● Task brief
Every line from the one that includes "VBM–CBM gap [eV] |" to the end of the entries should be written out exactly, with the first and last included.

Records from a collection
= Beginning of Section =

Computed values

| Crystal | Space group | Theory | Calculated VBM–CBM gap [eV] |
|---|---|---|---|
| Sr₃P₂ | Ia-3, cubic | HSE | 2.02 |
| Cs₆RbSiAs₇S₁₅ | P1, triclinic | an optimally tuned hybrid with spin-orbit coupling | 3.39 |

= End of Section =

● Task response
| Crystal | Space group | Theory | Calculated VBM–CBM gap [eV] |
|---|---|---|---|
| Sr₃P₂ | Ia-3, cubic | HSE | 2.02 |
| Cs₆RbSiAs₇S₁₅ | P1, triclinic | an optimally tuned hybrid with spin-orbit coupling | 3.39 |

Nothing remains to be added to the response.